Problem requirements.
Please copy, exactly as they appear below, the lines from the one containing "ML-r2SCAN+rVV10 with HSE06" through the one containing "Ca4Ga8Ir9Pt3; C2; ML-r2SCAN; 0.00".

[Collected data entries]
○ ○ ○ ○
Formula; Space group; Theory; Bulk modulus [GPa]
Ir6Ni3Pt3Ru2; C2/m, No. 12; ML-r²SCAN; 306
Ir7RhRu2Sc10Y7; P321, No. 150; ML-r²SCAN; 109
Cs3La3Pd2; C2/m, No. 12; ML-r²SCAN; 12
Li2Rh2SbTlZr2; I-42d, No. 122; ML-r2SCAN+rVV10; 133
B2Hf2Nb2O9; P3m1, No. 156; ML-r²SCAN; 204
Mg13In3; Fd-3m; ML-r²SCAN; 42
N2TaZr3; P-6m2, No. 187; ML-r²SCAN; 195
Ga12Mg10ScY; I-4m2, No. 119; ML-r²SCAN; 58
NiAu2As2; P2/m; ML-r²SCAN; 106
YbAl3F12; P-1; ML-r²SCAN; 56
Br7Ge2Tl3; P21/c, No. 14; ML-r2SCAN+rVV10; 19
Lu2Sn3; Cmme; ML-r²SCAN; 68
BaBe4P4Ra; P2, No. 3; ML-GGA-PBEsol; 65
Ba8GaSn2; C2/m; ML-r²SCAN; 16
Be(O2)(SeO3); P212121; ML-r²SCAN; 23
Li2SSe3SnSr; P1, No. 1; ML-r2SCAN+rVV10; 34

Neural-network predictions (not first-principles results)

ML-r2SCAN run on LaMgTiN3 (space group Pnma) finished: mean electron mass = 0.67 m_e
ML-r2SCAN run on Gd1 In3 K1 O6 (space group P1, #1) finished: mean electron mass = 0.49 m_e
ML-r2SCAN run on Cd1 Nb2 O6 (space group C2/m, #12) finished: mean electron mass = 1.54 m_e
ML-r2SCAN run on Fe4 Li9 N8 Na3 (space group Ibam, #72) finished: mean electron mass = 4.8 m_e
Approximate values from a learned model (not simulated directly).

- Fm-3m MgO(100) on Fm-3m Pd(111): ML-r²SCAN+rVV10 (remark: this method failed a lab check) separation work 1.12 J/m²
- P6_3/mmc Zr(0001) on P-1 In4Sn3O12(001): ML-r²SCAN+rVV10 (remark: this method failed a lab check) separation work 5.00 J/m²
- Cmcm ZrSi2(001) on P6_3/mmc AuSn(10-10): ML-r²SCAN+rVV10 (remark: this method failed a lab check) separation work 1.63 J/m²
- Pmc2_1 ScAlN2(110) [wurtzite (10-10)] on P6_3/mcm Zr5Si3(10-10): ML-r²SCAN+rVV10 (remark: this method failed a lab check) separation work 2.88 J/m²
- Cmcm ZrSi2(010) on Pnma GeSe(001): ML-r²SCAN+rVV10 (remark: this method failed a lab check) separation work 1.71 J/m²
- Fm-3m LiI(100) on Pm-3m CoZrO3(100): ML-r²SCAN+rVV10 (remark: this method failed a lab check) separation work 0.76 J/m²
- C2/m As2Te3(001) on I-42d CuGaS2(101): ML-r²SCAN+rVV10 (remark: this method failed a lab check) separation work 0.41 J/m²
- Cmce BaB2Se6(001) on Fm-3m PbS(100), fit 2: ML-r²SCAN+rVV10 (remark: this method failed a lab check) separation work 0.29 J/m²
○ ○ ○ ○
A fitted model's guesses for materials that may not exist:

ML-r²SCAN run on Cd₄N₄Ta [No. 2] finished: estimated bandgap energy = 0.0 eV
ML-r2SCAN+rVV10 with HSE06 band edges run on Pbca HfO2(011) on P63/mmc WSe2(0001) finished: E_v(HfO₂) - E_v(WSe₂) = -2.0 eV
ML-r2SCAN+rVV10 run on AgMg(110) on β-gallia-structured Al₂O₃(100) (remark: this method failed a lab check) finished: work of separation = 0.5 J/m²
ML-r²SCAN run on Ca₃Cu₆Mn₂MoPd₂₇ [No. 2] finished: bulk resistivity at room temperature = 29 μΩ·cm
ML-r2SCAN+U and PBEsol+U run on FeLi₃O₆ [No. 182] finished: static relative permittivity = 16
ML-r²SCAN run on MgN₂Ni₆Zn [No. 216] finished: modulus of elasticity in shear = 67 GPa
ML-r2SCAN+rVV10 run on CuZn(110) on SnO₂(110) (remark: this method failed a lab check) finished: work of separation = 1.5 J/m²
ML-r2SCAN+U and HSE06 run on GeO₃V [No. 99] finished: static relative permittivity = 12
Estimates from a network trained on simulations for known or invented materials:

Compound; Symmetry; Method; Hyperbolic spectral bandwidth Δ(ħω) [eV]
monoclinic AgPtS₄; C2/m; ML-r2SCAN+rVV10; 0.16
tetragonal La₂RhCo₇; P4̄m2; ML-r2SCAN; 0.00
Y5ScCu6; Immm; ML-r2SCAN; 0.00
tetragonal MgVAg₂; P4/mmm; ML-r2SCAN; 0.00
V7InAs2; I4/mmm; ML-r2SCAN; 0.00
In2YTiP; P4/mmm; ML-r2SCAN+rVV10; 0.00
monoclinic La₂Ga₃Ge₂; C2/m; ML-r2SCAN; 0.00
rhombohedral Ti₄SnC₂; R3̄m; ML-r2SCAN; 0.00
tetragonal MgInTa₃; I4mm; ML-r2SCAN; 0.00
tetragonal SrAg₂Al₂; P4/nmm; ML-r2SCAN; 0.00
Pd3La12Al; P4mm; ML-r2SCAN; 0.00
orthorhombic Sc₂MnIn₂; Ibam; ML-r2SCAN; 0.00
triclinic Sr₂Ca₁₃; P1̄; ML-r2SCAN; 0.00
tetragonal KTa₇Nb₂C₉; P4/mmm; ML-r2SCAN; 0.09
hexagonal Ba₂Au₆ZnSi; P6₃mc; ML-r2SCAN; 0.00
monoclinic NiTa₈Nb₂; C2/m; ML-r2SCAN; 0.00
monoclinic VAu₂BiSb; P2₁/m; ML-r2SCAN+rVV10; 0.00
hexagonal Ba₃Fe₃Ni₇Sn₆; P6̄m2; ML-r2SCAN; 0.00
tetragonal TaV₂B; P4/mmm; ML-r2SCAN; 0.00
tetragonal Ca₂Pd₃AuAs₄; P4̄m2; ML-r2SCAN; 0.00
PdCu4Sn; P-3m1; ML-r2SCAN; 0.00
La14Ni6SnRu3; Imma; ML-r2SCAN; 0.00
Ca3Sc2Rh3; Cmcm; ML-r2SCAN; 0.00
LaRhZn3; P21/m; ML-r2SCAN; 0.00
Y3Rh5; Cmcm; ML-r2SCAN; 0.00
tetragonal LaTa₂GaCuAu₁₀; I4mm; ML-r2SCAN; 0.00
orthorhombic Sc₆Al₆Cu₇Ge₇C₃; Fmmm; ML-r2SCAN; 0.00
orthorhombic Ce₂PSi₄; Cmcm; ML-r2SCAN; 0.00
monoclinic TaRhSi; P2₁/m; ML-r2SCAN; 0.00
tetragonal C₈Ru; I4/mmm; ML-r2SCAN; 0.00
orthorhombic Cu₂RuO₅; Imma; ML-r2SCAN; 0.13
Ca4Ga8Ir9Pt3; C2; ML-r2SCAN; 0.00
○ ○ ○ ○
Answer area.
ML-r2SCAN+rVV10 with HSE06 band edges run on Pbca HfO2(011) on P63/mmc WSe2(0001) finished: E_v(HfO₂) - E_v(WSe₂) = -2.0 eV
ML-r2SCAN+rVV10 run on AgMg(110) on β-gallia-structured Al₂O₃(100) (remark: this method failed a lab check) finished: work of separation = 0.5 J/m²
ML-r²SCAN run on Ca₃Cu₆Mn₂MoPd₂₇ [No. 2] finished: bulk resistivity at room temperature = 29 μΩ·cm
ML-r2SCAN+U and PBEsol+U run on FeLi₃O₆ [No. 182] finished: static relative permittivity = 16
ML-r²SCAN run on MgN₂Ni₆Zn [No. 216] finished: modulus of elasticity in shear = 67 GPa
ML-r2SCAN+rVV10 run on CuZn(110) on SnO₂(110) (remark: this method failed a lab check) finished: work of separation = 1.5 J/m²
ML-r2SCAN+U and HSE06 run on GeO₃V [No. 99] finished: static relative permittivity = 12
Estimates from a network trained on simulations for known or invented materials:

Compound; Symmetry; Method; Hyperbolic spectral bandwidth Δ(ħω) [eV]
monoclinic AgPtS₄; C2/m; ML-r2SCAN+rVV10; 0.16
tetragonal La₂RhCo₇; P4̄m2; ML-r2SCAN; 0.00
Y5ScCu6; Immm; ML-r2SCAN; 0.00
tetragonal MgVAg₂; P4/mmm; ML-r2SCAN; 0.00
V7InAs2; I4/mmm; ML-r2SCAN; 0.00
In2YTiP; P4/mmm; ML-r2SCAN+rVV10; 0.00
monoclinic La₂Ga₃Ge₂; C2/m; ML-r2SCAN; 0.00
rhombohedral Ti₄SnC₂; R3̄m; ML-r2SCAN; 0.00
tetragonal MgInTa₃; I4mm; ML-r2SCAN; 0.00
tetragonal SrAg₂Al₂; P4/nmm; ML-r2SCAN; 0.00
Pd3La12Al; P4mm; ML-r2SCAN; 0.00
orthorhombic Sc₂MnIn₂; Ibam; ML-r2SCAN; 0.00
triclinic Sr₂Ca₁₃; P1̄; ML-r2SCAN; 0.00
tetragonal KTa₇Nb₂C₉; P4/mmm; ML-r2SCAN; 0.09
hexagonal Ba₂Au₆ZnSi; P6₃mc; ML-r2SCAN; 0.00
monoclinic NiTa₈Nb₂; C2/m; ML-r2SCAN; 0.00
monoclinic VAu₂BiSb; P2₁/m; ML-r2SCAN+rVV10; 0.00
hexagonal Ba₃Fe₃Ni₇Sn₆; P6̄m2; ML-r2SCAN; 0.00
tetragonal TaV₂B; P4/mmm; ML-r2SCAN; 0.00
tetragonal Ca₂Pd₃AuAs₄; P4̄m2; ML-r2SCAN; 0.00
PdCu4Sn; P-3m1; ML-r2SCAN; 0.00
La14Ni6SnRu3; Imma; ML-r2SCAN; 0.00
Ca3Sc2Rh3; Cmcm; ML-r2SCAN; 0.00
LaRhZn3; P21/m; ML-r2SCAN; 0.00
Y3Rh5; Cmcm; ML-r2SCAN; 0.00
tetragonal LaTa₂GaCuAu₁₀; I4mm; ML-r2SCAN; 0.00
orthorhombic Sc₆Al₆Cu₇Ge₇C₃; Fmmm; ML-r2SCAN; 0.00
orthorhombic Ce₂PSi₄; Cmcm; ML-r2SCAN; 0.00
monoclinic TaRhSi; P2₁/m; ML-r2SCAN; 0.00
tetragonal C₈Ru; I4/mmm; ML-r2SCAN; 0.00
orthorhombic Cu₂RuO₅; Imma; ML-r2SCAN; 0.13
Ca4Ga8Ir9Pt3; C2; ML-r2SCAN; 0.00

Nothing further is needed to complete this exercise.